WORK REQUIRED — Could you write out the whole listing exactly as it appears?

SUPPLIED MATERIAL —

Values estimated by a neural network for possibly hypothetical materials (not calculations)

BaSr₂Co₃IF₁₁ in #2 by ML-r2SCAN (remark: without LO-TO splitting) => highest zone-center phonon 465 cm-1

Neural-network predictions for known or invented materials.

[ML-r²SCAN] CaZrP2O8 (I-4m2): distance to the next valence band = 0.083 eV
[ML-r2SCAN+U and HSE06] W(AsO4)F (C2/c): ionic permittivity = 6.9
formula & symmetry & theory & hydrostatic bulk modulus [GPa] \\
\hline
tetragonal HgAl2SiAs4 & I-42m, No. 121 & ML-r²SCAN+rVV10 & 74 \\
Zr3Ni2Al3 & P-62m & ML-r2SCAN & 128 \\
tetragonal Y2Mo2Os & I4/mmm, No. 139 & ML-r2SCAN & 119 \\
monoclinic Y2Ti3Te3O14 & P21/c, No. 14 & ML-r²SCAN+U & 70 \\
Sn6AlPt & I4/mmm & ML-r2SCAN & 64 \\
hexagonal La3KGeS7 & P63, No. 173 & ML-r2SCAN & 54 \\
Ta5W11 & P4/mmm & ML-r2SCAN & 283 \\
CaBiGaAl2O7 & Cmm2 & ML-r2SCAN & 128 \\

* CuLiNa2Te2 (No. 72): ML-HSE high-frequency dielectric constant 5.7
* TiScP (No. 62), (210) surface: ML-r²SCAN surface formation energy 1.6 J/m^2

RESULT —
Values estimated by a neural network for possibly hypothetical materials (not calculations)

BaSr₂Co₃IF₁₁ in #2 by ML-r2SCAN (remark: without LO-TO splitting) => highest zone-center phonon 465 cm-1

Neural-network predictions for known or invented materials.

[ML-r²SCAN] CaZrP2O8 (I-4m2): distance to the next valence band = 0.083 eV
[ML-r2SCAN+U and HSE06] W(AsO4)F (C2/c): ionic permittivity = 6.9
formula & symmetry & theory & hydrostatic bulk modulus [GPa] \\
\hline
tetragonal HgAl2SiAs4 & I-42m, No. 121 & ML-r²SCAN+rVV10 & 74 \\
Zr3Ni2Al3 & P-62m & ML-r2SCAN & 128 \\
tetragonal Y2Mo2Os & I4/mmm, No. 139 & ML-r2SCAN & 119 \\
monoclinic Y2Ti3Te3O14 & P21/c, No. 14 & ML-r²SCAN+U & 70 \\
Sn6AlPt & I4/mmm & ML-r2SCAN & 64 \\
hexagonal La3KGeS7 & P63, No. 173 & ML-r2SCAN & 54 \\
Ta5W11 & P4/mmm & ML-r2SCAN & 283 \\
CaBiGaAl2O7 & Cmm2 & ML-r2SCAN & 128 \\

* CuLiNa2Te2 (No. 72): ML-HSE high-frequency dielectric constant 5.7
* TiScP (No. 62), (210) surface: ML-r²SCAN surface formation energy 1.6 J/m^2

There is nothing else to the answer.